The task – Scan the records below for the line containing "ML-r2SCAN run on glassy Al11Nb8Ti12Zr69" and the line containing "## ScCl3 (scandium(III) chloride) in R-3". Copy both, plus every line between, exactly.

Stored data entries –
•••••
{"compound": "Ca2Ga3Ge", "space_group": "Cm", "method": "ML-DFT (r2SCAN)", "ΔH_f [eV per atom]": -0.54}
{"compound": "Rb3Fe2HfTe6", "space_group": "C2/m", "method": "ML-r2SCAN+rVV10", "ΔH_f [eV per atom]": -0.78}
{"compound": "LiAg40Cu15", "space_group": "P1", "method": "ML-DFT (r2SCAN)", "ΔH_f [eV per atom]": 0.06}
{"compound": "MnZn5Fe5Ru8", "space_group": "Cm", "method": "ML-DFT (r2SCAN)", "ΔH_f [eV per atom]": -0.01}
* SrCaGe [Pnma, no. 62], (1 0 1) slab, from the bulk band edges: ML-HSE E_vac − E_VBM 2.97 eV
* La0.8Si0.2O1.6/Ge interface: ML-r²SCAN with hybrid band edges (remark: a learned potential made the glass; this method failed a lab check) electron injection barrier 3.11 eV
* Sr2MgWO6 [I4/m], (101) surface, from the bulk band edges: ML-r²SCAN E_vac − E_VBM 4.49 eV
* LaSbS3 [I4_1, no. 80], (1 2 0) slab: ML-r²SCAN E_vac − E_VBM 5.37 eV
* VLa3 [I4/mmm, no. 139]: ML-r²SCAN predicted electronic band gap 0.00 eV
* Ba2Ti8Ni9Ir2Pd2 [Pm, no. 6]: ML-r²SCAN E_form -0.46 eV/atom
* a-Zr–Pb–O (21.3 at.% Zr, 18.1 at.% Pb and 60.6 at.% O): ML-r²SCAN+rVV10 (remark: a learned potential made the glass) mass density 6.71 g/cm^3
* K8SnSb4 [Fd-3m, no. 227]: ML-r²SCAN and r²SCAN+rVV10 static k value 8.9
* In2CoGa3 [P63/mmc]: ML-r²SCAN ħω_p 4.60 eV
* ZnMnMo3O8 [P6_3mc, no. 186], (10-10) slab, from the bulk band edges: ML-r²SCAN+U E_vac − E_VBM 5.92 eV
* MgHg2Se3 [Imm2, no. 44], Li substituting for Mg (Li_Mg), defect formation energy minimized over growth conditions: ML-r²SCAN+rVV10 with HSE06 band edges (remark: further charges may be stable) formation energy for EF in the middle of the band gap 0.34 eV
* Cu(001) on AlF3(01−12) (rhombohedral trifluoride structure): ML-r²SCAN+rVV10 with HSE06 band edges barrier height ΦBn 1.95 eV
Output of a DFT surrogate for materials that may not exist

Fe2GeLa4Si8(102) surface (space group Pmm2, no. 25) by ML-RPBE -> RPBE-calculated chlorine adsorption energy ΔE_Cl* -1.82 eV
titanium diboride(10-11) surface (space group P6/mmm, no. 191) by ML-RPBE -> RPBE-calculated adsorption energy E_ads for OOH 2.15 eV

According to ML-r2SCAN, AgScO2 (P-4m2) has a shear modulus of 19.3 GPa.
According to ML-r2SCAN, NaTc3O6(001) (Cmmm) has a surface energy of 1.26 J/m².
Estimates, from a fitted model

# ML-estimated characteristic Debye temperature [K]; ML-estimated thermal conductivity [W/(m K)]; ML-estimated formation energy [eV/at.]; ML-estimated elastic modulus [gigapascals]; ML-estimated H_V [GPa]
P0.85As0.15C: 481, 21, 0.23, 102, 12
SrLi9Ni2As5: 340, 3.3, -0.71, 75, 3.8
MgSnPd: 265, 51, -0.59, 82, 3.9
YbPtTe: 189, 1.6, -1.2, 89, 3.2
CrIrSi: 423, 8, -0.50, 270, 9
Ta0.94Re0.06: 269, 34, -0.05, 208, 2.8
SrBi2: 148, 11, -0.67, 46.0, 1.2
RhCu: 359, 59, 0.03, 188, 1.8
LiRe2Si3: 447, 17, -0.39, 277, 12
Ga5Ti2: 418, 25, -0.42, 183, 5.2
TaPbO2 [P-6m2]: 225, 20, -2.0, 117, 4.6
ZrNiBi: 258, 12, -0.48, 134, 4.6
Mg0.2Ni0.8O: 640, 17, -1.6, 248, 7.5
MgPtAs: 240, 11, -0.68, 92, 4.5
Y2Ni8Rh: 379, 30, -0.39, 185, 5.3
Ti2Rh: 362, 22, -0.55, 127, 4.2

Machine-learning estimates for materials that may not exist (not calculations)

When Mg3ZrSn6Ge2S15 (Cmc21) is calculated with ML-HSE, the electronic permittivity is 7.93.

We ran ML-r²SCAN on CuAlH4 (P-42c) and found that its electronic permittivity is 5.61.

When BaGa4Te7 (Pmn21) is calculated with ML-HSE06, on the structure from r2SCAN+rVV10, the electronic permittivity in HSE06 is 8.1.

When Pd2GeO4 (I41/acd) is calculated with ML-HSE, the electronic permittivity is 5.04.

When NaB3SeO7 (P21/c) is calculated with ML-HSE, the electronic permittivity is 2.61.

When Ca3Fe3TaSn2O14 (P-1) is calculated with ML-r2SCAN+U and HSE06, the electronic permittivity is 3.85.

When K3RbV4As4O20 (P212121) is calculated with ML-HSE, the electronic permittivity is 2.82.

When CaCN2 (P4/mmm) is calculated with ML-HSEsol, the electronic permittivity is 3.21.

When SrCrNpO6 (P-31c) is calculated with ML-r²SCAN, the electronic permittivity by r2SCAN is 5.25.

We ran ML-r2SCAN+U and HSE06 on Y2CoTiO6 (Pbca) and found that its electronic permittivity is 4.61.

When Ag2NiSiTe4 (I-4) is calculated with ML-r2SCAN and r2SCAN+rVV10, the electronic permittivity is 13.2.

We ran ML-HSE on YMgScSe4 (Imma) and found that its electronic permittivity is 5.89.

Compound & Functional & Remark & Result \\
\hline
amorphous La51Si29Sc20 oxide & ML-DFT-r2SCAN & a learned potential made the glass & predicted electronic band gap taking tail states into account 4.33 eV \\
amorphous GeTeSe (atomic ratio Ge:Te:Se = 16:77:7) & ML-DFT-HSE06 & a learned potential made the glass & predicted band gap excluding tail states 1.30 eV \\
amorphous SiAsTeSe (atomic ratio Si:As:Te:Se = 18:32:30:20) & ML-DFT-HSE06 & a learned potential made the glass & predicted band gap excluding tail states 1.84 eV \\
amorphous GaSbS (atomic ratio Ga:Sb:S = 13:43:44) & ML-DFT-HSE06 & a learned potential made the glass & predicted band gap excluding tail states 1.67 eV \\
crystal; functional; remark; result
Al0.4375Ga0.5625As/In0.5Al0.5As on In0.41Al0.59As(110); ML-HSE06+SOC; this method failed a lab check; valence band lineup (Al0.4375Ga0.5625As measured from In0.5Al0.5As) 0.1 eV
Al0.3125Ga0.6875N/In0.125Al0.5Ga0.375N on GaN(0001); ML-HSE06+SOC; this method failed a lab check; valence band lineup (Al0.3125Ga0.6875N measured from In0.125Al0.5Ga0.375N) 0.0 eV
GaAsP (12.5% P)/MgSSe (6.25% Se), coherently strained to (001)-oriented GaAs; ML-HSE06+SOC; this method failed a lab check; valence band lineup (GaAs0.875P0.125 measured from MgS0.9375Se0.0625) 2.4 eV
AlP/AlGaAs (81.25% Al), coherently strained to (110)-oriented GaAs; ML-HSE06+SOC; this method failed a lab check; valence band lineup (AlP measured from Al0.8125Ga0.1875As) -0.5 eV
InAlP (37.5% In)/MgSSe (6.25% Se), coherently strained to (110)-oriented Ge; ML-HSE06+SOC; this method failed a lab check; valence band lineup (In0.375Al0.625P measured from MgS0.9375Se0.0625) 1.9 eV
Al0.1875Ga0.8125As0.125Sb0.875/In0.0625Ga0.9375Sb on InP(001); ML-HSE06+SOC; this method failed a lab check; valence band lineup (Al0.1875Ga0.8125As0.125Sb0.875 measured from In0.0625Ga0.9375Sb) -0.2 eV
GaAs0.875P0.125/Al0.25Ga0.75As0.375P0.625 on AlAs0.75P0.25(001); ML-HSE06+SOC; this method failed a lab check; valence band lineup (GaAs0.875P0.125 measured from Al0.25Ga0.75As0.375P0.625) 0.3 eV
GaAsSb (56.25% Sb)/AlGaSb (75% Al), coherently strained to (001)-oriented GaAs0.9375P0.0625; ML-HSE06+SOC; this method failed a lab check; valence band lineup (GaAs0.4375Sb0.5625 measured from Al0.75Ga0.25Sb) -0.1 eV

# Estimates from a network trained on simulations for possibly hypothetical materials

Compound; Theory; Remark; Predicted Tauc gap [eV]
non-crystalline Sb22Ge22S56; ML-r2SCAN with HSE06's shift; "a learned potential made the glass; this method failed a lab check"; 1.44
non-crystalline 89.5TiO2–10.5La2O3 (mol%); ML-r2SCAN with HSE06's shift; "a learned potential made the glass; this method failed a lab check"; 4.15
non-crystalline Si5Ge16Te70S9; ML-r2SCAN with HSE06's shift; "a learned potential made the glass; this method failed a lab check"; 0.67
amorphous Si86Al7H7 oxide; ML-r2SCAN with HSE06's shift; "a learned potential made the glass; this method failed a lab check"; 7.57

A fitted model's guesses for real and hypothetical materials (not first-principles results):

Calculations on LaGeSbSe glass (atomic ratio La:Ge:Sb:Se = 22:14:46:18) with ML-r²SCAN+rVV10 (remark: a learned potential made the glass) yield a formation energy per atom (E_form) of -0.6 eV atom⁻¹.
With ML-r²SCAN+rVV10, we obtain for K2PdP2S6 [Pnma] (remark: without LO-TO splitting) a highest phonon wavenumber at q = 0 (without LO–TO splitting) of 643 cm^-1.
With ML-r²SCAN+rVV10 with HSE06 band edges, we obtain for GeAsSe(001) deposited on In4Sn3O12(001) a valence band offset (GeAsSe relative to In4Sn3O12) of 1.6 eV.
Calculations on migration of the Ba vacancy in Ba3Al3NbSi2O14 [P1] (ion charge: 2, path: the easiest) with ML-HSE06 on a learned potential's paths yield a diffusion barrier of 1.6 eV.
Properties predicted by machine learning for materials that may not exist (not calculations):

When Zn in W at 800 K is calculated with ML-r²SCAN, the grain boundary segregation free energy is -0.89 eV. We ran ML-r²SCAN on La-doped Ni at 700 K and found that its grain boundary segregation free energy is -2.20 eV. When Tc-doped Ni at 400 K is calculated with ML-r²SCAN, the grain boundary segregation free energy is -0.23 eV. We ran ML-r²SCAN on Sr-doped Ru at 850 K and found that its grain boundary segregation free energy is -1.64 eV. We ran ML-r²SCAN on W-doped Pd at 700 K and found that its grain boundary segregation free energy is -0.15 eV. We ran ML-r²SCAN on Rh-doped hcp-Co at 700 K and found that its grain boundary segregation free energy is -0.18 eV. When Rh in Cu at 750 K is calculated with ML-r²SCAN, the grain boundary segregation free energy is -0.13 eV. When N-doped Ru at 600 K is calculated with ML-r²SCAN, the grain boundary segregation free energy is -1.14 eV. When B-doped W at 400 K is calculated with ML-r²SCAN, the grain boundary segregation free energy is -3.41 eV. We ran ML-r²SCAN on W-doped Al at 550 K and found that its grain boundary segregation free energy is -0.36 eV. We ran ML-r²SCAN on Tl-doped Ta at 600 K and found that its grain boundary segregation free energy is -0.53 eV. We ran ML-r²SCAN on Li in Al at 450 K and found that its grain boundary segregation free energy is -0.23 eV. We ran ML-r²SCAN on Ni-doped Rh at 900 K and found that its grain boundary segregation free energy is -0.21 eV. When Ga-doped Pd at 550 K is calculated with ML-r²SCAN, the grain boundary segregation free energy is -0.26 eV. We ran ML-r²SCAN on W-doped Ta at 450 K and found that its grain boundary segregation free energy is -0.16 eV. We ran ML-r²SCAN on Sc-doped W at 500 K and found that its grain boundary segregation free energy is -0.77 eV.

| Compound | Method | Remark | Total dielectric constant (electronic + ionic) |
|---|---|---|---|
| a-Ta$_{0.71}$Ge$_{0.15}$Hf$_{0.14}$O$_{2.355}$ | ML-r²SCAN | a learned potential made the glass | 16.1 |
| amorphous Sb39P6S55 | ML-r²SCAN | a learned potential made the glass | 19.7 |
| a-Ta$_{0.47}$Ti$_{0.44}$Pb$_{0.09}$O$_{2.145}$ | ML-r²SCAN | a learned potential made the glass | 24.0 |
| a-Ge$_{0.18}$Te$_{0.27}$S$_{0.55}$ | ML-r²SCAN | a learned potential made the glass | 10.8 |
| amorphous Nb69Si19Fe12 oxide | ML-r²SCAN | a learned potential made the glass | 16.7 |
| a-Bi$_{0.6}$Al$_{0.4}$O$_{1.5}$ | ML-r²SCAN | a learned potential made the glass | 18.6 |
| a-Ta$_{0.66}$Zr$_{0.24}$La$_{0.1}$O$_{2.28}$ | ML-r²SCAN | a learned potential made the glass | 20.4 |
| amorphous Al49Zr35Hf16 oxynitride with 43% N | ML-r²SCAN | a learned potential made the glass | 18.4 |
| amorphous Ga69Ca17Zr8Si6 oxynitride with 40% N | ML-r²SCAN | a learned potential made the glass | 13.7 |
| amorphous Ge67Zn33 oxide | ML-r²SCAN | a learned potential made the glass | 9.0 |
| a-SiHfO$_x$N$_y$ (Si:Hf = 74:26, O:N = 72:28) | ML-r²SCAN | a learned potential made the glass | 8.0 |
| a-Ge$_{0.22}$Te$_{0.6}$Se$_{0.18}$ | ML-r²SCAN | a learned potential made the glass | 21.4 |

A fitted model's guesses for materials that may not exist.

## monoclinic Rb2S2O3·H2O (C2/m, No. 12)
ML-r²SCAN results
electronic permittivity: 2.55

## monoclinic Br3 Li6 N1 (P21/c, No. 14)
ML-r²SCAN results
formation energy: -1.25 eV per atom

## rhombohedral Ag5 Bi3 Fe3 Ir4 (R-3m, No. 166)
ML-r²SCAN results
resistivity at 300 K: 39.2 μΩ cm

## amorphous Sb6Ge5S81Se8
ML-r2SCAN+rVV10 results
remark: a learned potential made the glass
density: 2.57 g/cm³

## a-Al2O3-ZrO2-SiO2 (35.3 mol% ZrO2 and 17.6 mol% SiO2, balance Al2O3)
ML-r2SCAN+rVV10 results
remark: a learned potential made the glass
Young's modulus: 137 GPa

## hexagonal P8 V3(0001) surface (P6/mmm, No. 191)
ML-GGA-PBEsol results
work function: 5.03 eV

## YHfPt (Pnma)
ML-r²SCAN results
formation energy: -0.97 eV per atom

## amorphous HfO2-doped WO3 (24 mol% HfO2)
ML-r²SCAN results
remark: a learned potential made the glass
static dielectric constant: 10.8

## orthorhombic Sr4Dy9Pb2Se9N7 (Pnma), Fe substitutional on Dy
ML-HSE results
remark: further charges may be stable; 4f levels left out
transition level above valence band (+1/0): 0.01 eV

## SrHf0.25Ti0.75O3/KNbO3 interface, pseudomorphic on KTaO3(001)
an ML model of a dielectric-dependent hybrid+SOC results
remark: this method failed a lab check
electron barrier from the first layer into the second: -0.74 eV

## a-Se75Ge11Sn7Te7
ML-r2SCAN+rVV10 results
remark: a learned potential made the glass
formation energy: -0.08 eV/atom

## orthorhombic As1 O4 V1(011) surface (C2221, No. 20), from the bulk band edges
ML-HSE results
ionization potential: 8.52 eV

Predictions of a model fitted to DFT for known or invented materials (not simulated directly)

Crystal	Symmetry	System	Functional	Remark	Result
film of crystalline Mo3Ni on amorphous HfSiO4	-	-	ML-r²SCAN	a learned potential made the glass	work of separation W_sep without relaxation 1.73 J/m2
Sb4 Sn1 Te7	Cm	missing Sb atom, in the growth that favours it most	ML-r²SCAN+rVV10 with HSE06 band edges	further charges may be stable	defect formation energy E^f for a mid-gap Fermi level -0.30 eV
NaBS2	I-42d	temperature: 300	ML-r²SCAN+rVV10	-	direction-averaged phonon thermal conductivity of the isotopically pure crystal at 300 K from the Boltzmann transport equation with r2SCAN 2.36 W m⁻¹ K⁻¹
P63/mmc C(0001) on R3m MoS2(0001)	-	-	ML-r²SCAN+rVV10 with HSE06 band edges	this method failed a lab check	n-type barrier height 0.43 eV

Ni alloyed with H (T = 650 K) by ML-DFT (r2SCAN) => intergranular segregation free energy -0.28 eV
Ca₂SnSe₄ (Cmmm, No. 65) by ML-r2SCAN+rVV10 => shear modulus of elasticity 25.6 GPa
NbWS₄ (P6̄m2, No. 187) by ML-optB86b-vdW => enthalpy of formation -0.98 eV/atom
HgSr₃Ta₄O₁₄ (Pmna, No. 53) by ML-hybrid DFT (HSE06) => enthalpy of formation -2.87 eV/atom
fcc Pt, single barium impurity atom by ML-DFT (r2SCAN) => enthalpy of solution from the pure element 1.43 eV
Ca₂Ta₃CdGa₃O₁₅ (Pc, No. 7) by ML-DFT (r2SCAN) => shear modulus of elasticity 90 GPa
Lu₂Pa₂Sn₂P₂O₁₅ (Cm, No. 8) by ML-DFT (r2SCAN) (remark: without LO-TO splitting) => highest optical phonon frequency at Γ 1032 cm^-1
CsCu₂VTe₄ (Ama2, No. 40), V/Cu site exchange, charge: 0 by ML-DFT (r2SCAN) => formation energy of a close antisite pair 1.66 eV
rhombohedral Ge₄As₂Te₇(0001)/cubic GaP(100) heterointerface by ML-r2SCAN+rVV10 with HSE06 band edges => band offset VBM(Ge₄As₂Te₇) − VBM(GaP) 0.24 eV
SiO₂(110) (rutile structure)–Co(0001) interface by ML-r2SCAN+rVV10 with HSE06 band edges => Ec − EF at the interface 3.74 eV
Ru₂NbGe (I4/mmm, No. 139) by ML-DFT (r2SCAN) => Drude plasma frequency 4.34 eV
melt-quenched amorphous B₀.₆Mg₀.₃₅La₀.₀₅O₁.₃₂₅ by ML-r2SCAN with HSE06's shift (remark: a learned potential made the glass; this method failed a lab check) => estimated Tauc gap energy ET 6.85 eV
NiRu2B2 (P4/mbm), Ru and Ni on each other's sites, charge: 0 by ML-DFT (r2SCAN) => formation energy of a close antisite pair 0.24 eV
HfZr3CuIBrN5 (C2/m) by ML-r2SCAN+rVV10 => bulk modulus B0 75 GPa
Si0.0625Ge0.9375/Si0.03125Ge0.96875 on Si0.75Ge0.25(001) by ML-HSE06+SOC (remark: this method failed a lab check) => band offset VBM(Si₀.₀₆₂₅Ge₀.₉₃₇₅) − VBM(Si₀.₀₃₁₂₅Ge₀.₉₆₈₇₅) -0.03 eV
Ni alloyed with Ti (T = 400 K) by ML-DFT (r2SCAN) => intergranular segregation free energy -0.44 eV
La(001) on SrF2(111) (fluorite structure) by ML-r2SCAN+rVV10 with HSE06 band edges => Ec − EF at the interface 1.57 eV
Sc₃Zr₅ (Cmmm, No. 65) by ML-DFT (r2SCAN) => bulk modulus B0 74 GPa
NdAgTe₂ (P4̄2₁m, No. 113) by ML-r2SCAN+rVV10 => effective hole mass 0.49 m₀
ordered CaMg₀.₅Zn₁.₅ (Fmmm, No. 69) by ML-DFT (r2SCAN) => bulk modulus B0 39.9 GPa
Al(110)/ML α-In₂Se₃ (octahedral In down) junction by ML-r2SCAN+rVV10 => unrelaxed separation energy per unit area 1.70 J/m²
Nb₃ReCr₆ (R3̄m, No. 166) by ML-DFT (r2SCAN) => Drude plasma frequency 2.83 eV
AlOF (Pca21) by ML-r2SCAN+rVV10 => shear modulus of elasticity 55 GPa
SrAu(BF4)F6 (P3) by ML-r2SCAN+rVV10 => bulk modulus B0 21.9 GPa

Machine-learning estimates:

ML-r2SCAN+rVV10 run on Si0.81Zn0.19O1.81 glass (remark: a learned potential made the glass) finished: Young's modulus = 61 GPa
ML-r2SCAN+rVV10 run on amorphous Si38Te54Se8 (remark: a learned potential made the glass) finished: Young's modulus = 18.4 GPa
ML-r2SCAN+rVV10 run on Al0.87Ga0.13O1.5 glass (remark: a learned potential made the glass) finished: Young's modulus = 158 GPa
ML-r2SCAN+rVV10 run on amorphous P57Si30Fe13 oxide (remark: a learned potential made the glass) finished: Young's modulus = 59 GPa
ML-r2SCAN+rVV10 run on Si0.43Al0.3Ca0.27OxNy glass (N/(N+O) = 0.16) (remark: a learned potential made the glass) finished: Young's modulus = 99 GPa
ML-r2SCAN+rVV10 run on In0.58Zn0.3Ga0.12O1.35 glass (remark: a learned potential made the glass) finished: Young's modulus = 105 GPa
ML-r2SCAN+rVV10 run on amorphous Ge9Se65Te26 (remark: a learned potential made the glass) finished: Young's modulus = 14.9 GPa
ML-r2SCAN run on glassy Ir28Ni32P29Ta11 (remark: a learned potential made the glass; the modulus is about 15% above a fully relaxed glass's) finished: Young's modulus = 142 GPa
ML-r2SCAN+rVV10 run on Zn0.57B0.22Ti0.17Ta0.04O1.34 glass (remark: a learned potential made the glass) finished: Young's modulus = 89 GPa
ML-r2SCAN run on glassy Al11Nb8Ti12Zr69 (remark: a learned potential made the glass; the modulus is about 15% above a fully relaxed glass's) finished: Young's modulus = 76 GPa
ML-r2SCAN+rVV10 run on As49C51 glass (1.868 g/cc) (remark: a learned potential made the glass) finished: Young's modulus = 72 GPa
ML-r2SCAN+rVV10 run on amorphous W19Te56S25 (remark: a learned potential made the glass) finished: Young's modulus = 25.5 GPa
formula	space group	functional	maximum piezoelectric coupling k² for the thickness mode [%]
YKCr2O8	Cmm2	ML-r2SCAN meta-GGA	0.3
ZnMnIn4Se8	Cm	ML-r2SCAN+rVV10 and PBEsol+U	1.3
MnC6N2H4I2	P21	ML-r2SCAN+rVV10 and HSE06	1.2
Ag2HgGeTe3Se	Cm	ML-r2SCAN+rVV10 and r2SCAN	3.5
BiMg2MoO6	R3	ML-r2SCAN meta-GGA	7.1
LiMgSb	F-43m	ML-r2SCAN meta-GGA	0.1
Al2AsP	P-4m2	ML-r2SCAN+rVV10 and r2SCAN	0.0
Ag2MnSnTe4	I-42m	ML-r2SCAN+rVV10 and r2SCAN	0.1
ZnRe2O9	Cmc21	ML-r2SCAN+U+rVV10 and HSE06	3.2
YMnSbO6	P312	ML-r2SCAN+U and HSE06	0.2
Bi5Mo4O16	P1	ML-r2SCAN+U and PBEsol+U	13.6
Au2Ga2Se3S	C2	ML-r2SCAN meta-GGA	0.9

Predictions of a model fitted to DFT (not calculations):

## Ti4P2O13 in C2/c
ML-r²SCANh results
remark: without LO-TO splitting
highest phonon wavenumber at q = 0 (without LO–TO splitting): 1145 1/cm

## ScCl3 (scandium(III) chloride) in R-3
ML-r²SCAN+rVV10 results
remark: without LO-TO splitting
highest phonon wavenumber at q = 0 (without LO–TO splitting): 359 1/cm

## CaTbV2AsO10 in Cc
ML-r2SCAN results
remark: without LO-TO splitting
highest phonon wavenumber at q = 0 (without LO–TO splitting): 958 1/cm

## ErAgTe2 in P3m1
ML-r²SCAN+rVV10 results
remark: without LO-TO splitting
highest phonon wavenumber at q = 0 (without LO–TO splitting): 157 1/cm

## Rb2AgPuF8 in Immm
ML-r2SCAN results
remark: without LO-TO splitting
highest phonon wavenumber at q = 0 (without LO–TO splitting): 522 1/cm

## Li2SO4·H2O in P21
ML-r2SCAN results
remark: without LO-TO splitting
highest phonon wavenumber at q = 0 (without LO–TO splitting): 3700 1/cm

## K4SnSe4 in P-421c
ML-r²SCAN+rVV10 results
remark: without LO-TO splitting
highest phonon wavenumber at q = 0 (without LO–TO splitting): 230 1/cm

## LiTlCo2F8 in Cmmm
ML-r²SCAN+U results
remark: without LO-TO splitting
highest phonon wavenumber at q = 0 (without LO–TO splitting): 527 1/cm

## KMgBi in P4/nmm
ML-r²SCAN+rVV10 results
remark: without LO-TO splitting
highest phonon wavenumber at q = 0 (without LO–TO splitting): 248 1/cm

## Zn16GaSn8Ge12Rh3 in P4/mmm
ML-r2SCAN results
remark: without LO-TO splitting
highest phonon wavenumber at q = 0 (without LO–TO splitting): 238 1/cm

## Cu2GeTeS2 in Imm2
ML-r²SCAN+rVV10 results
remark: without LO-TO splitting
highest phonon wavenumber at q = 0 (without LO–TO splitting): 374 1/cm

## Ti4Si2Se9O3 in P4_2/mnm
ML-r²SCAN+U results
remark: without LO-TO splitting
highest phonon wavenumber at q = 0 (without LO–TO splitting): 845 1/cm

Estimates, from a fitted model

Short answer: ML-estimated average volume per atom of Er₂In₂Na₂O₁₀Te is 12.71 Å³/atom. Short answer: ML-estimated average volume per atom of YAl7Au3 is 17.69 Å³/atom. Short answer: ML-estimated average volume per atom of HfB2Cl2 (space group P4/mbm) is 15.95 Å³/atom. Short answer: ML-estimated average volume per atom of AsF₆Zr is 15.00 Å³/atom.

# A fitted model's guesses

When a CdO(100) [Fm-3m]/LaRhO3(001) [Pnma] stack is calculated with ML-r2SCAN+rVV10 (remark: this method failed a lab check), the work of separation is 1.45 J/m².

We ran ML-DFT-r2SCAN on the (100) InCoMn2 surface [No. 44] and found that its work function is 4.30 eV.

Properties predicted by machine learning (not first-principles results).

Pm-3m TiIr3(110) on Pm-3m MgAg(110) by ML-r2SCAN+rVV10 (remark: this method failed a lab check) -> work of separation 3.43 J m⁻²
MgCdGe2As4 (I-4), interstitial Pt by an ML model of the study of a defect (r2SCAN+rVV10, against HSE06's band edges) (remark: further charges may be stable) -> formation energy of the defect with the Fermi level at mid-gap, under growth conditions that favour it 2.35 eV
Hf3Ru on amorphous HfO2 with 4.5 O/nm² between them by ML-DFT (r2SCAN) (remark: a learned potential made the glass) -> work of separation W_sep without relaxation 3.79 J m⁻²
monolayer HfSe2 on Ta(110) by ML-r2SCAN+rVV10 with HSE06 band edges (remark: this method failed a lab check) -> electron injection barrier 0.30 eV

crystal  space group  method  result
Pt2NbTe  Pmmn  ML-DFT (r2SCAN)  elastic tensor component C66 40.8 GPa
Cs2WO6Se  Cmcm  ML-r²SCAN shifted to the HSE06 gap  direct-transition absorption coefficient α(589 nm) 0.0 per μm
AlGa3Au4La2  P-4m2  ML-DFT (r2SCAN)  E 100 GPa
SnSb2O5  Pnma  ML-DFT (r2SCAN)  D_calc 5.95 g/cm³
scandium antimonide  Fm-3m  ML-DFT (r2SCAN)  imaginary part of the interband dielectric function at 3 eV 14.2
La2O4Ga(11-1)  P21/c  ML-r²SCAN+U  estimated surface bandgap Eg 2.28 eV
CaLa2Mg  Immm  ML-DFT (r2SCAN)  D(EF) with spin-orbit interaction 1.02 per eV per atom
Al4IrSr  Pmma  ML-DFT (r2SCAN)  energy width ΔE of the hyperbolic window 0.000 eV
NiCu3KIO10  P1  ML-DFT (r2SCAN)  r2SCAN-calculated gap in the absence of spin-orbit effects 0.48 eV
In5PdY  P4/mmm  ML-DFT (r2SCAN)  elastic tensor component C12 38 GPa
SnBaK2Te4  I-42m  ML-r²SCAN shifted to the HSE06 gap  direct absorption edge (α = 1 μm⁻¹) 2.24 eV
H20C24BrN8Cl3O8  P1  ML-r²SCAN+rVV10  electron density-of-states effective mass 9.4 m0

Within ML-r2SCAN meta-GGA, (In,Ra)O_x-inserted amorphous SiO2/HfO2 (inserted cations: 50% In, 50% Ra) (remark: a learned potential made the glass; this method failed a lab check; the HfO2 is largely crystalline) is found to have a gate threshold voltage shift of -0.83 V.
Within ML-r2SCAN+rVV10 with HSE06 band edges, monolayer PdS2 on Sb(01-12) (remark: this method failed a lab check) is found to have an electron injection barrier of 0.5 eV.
•••••
Answer to the exercise –
ML-r2SCAN run on glassy Al11Nb8Ti12Zr69 (remark: a learned potential made the glass; the modulus is about 15% above a fully relaxed glass's) finished: Young's modulus = 76 GPa
ML-r2SCAN+rVV10 run on As49C51 glass (1.868 g/cc) (remark: a learned potential made the glass) finished: Young's modulus = 72 GPa
ML-r2SCAN+rVV10 run on amorphous W19Te56S25 (remark: a learned potential made the glass) finished: Young's modulus = 25.5 GPa
formula	space group	functional	maximum piezoelectric coupling k² for the thickness mode [%]
YKCr2O8	Cmm2	ML-r2SCAN meta-GGA	0.3
ZnMnIn4Se8	Cm	ML-r2SCAN+rVV10 and PBEsol+U	1.3
MnC6N2H4I2	P21	ML-r2SCAN+rVV10 and HSE06	1.2
Ag2HgGeTe3Se	Cm	ML-r2SCAN+rVV10 and r2SCAN	3.5
BiMg2MoO6	R3	ML-r2SCAN meta-GGA	7.1
LiMgSb	F-43m	ML-r2SCAN meta-GGA	0.1
Al2AsP	P-4m2	ML-r2SCAN+rVV10 and r2SCAN	0.0
Ag2MnSnTe4	I-42m	ML-r2SCAN+rVV10 and r2SCAN	0.1
ZnRe2O9	Cmc21	ML-r2SCAN+U+rVV10 and HSE06	3.2
YMnSbO6	P312	ML-r2SCAN+U and HSE06	0.2
Bi5Mo4O16	P1	ML-r2SCAN+U and PBEsol+U	13.6
Au2Ga2Se3S	C2	ML-r2SCAN meta-GGA	0.9

Predictions of a model fitted to DFT (not calculations):

## Ti4P2O13 in C2/c
ML-r²SCANh results
remark: without LO-TO splitting
highest phonon wavenumber at q = 0 (without LO–TO splitting): 1145 1/cm

## ScCl3 (scandium(III) chloride) in R-3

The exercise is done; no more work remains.